Work to be completed » Which lines of the records below contain the word "temperature"? Show each one.

Information given »
formula, symmetry, functional, remark, result
cubic sodium chloride (100) on MoSi2-type OsAl2(001), -, ML-r²SCAN+rVV10 with HSE06 band edges, -, valence offset (film less substrate) -4.85 eV
tetragonal MoRu4, I4/m, ML-r2SCAN, -, energy of formation 0.04 eV/atom
Y2Mg3N4, P21/m, ML-r2SCAN, -, estimated band gap 1.76 eV
"I4/mmm Pa(110) on F-43m NbFeSb(100), fit 3", -, ML-r²SCAN+rVV10, this method failed a lab check, work of separation 3.32 J/m²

{"formula": "amorphous (Ta2O5)0.515(TiO2)0.485", "xc": "ML-r2SCAN with HSE06's shift", "remark": "a learned potential made the glass; this method failed a lab check", "predicted Tauc gap [eV]": 4.34}
{"formula": "amorphous In23P51Te26", "xc": "ML-r2SCAN with HSE06's shift", "remark": "a learned potential made the glass; this method failed a lab check", "predicted Tauc gap [eV]": 0.87}
{"formula": "amorphous Ge22Si23Ga7Te48", "xc": "ML-r2SCAN with HSE06's shift", "remark": "a learned potential made the glass; this method failed a lab check", "predicted Tauc gap [eV]": 0.77}
{"formula": "amorphous (Ta2O5)0.408(PbO)0.366(WO3)0.225", "xc": "ML-r2SCAN with HSE06's shift", "remark": "a learned potential made the glass; this method failed a lab check", "predicted Tauc gap [eV]": 4.12}
{"formula": "amorphous (La2O3)0.325(HfO2)0.596(WO3)0.079", "xc": "ML-r2SCAN with HSE06's shift", "remark": "a learned potential made the glass; this method failed a lab check", "predicted Tauc gap [eV]": 4.68}
{"formula": "amorphous Si0.93Al0.07O1.066N0.599", "xc": "ML-r2SCAN with HSE06's shift", "remark": "a learned potential made the glass; this method failed a lab check", "predicted Tauc gap [eV]": 5.46}
{"formula": "amorphous Hf48Pb48Si4 oxide", "xc": "ML-r2SCAN with HSE06's shift", "remark": "a learned potential made the glass; this method failed a lab check", "predicted Tauc gap [eV]": 3.26}
{"formula": "amorphous (Nb2O5)0.408(BaO)0.592", "xc": "ML-r2SCAN with HSE06's shift", "remark": "a learned potential made the glass; this method failed a lab check", "predicted Tauc gap [eV]": 4.75}
{"formula": "amorphous (Ta2O5)0.429(GeO2)0.571", "xc": "ML-r2SCAN with HSE06's shift", "remark": "a learned potential made the glass; this method failed a lab check", "predicted Tauc gap [eV]": 4.94}
{"formula": "amorphous Ta72Hf17Sc11 oxide", "xc": "ML-r2SCAN with HSE06's shift", "remark": "a learned potential made the glass; this method failed a lab check", "predicted Tauc gap [eV]": 4.74}
{"formula": "amorphous As27Te30Se43", "xc": "ML-r2SCAN with HSE06's shift", "remark": "a learned potential made the glass; this method failed a lab check", "predicted Tauc gap [eV]": 1.01}
{"formula": "amorphous Al54Zr30N16 oxynitride with 34% N", "xc": "ML-r2SCAN with HSE06's shift", "remark": "a learned potential made the glass; this method failed a lab check", "predicted Tauc gap [eV]": 3.73}
{"formula": "amorphous (Al2O3)0.365(TiO2)0.54(Nb2O5)0.095", "xc": "ML-r2SCAN with HSE06's shift", "remark": "a learned potential made the glass; this method failed a lab check", "predicted Tauc gap [eV]": 4.21}
{"formula": "amorphous Si89La7Ta4 oxynitride with 77% N", "xc": "ML-r2SCAN with HSE06's shift", "remark": "a learned potential made the glass; this method failed a lab check", "predicted Tauc gap [eV]": 4.09}
{"formula": "amorphous (ZrO2)0.796(Bi2O3)0.105(TiO2)0.099", "xc": "ML-r2SCAN with HSE06's shift", "remark": "a learned potential made the glass; this method failed a lab check", "predicted Tauc gap [eV]": 4.09}
{"formula": "amorphous La82Co12Hf6 oxide", "xc": "ML-r2SCAN with HSE06's shift", "remark": "a learned potential made the glass; this method failed a lab check", "predicted Tauc gap [eV]": 4.28}
{"formula": "amorphous Ba16As40S44", "xc": "ML-r2SCAN with HSE06's shift", "remark": "a learned potential made the glass; this method failed a lab check", "predicted Tauc gap [eV]": 2.00}
{"formula": "amorphous (SiO2)0.674(GeO2)0.274(B2O3)0.053", "xc": "ML-r2SCAN with HSE06's shift", "remark": "a learned potential made the glass; this method failed a lab check", "predicted Tauc gap [eV]": 6.11}
{"formula": "amorphous Zr0.64Al0.36O0.891N0.619", "xc": "ML-r2SCAN with HSE06's shift", "remark": "a learned potential made the glass; this method failed a lab check", "predicted Tauc gap [eV]": 3.41}
{"formula": "amorphous (Ta2O5)0.653(TiO2)0.264(HfO2)0.083", "xc": "ML-r2SCAN with HSE06's shift", "remark": "a learned potential made the glass; this method failed a lab check", "predicted Tauc gap [eV]": 4.47}
{"formula": "amorphous Ti0.72Si0.14Ta0.14O1.213N0.571", "xc": "ML-r2SCAN with HSE06's shift", "remark": "a learned potential made the glass; this method failed a lab check", "predicted Tauc gap [eV]": 3.26}
{"formula": "amorphous (Y2O3)0.234(ZrO2)0.403(SiO2)0.299(Ta2O5)0.065", "xc": "ML-r2SCAN with HSE06's shift", "remark": "a learned potential made the glass; this method failed a lab check", "predicted Tauc gap [eV]": 5.29}
{"formula": "amorphous (SiO2)0.65(CaO)0.31(ZrO2)0.04", "xc": "ML-r2SCAN with HSE06's shift", "remark": "a learned potential made the glass; this method failed a lab check", "predicted Tauc gap [eV]": 6.10}
{"formula": "amorphous (Nb2O5)0.307(SiO2)0.387(TiO2)0.28(Ta2O5)0.027", "xc": "ML-r2SCAN with HSE06's shift", "remark": "a learned potential made the glass; this method failed a lab check", "predicted Tauc gap [eV]": 4.32}
{"formula": "amorphous Hf32Sb6Se8S54", "xc": "ML-r2SCAN with HSE06's shift", "remark": "a learned potential made the glass; this method failed a lab check", "predicted Tauc gap [eV]": 2.44}
{"formula": "amorphous Hf0.6Al0.31Ba0.09O0.736N0.679", "xc": "ML-r2SCAN with HSE06's shift", "remark": "a learned potential made the glass; this method failed a lab check", "predicted Tauc gap [eV]": 3.47}
{"formula": "amorphous Sb23Ge13Te64", "xc": "ML-r2SCAN with HSE06's shift", "remark": "a learned potential made the glass; this method failed a lab check", "predicted Tauc gap [eV]": 0.57}
{"formula": "amorphous (BaO)0.65(ZrO2)0.35", "xc": "ML-r2SCAN with HSE06's shift", "remark": "a learned potential made the glass; this method failed a lab check", "predicted Tauc gap [eV]": 4.67}
{"formula": "amorphous (Ta2O5)0.351(HfO2)0.541(BaO)0.108", "xc": "ML-r2SCAN with HSE06's shift", "remark": "a learned potential made the glass; this method failed a lab check", "predicted Tauc gap [eV]": 4.87}
{"formula": "amorphous (SiO2)0.537(Al2O3)0.15(ZrO2)0.212(B2O3)0.1", "xc": "ML-r2SCAN with HSE06's shift", "remark": "a learned potential made the glass; this method failed a lab check", "predicted Tauc gap [eV]": 5.82}
{"formula": "amorphous (La2O3)0.389(MgO)0.611", "xc": "ML-r2SCAN with HSE06's shift", "remark": "a learned potential made the glass; this method failed a lab check", "predicted Tauc gap [eV]": 4.93}
{"formula": "amorphous (SiO2)0.919(Ta2O5)0.081", "xc": "ML-r2SCAN with HSE06's shift", "remark": "a learned potential made the glass; this method failed a lab check", "predicted Tauc gap [eV]": 5.73}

A fitted model's guesses for materials that may not exist:

We ran ML-DFT-r2SCAN on KZn4(BO3)3 (P2/c, No. 13) and found that its Debye temperature is 347 K.
We ran ML-DFT-r2SCAN on ScPd$_3$P$_2$ (C2/m) and found that its ħω_p (max) is 2.9 eV.
We ran ML-r2SCAN shifted to the HSE06 gap on Ba$_7$Sr$_5$Mo$_4$N$_{16}$ (P2$_1$) and found that its threshold energy for direct absorption of 10 per micrometer is 3.6 eV.
We ran ML-DFT-r2SCAN on Ba$_5$Ge$_2$N$_6$ (C2/m) and found that its V/N is 20 Å³ per atom.
We ran ML-DD-r2SCANH with spin-orbit coupling on GdTa8Ti8In7O48 (P42nm) and found that its DD-r²SCANH E$_g$(min. direct) − E$_g$(fundamental) is 0.01 eV.
When Ti$_4$CON$_2$ (P2/m) is calculated with ML-DFT-r2SCAN, the Debye temperature is 893 K.
When a film of cubic MgAu(110) on tetragonal TiGa$_3$(112) is calculated with ML-r2SCAN+rVV10, the contact potential across the interface is 0.0 eV.
We ran ML-r2SCAN+U on LaFeAsO$_6$ (P312) and found that its phonon free energy at 600 K is -41 meV/atom.
We ran ML-r2SCAN+rVV10 with HSE06 band edges on interstitial P in Ga4As3P (P-43m) (in the growth that favours it most) (remark: further charges may be stable) and found that its ΔE$_f$(q = +1) with the Fermi energy at the VBM is 3.0 eV.
We ran ML-r2SCAN shifted to the HSE06 gap on Na$_2$PaMoO$_6$ (R$\bar{3}$) and found that its 589 nm absorption coefficient due to k-conserving transitions is 11 per μm.
We ran ML-DFT-r2SCAN on MnGe (P2$_1$3) (remark: probably metallic, and in good metals electrons carry most of the heat) and found that its minimum lattice contribution to the thermal conductivity is 1.0 W/(m K).
When La$_2$OS$_2$ (P2$_1$/c) is calculated with ML-DFT-r2SCAN, the clamped-ion polarisability is 16 Å³ per formula unit.
When ZrNi5Ge (P4/mmm) is calculated with ML-DFT-r2SCAN, the longitudinal sound velocity is 5.6 km/s.
When Sr$_2$Y$_4$Sb$_3$As$_2$ (P$\bar{6}$m2) is calculated with ML-r2SCAN+rVV10, the absorptive part ε$_2$ of the interband dielectric function averaged from 800 to 2500 nm is 5.
We ran ML-r2SCAN+rVV10 on InGa$_3$Ge$_6$S$_{18}$ (P$\bar{1}$) and found that its estimated volumetric deformation potential of the energy gap is -0.4 eV.
When a film of fcc Pb(100) on orthorhombic AlGaN$_2$(110) [wurtzite (10-10)] is calculated with ML-r2SCAN+rVV10, the minimum atom–atom distance between film and substrate is 2.4 Å.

Estimates, from a fitted model

# ML-estimated Debye temperature [K]
SBr4: 116
Nb6Co6C (Fd-3m): 415
Ag4.85Cs0.15Pb2O6: 183
PrVSe2: 244
V2RhC: 507
Pt2AlSr2: 222
SmFe2Sn2: 264
RbSeNO: 159
FeSb2Se4: 176
Ti3Ge: 375
LaMn3O12Ru4: 473
AuRb2: 94.6
Mn2.15Cu4.97Si0.03B2: 399
SrCu2SnTe2Se2: 198
IrSmSi2: 309
Co6GeW6: 385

Answer to the exercise »
We ran ML-DFT-r2SCAN on KZn4(BO3)3 (P2/c, No. 13) and found that its Debye temperature is 347 K.
When Ti$_4$CON$_2$ (P2/m) is calculated with ML-DFT-r2SCAN, the Debye temperature is 893 K.
# ML-estimated Debye temperature [K]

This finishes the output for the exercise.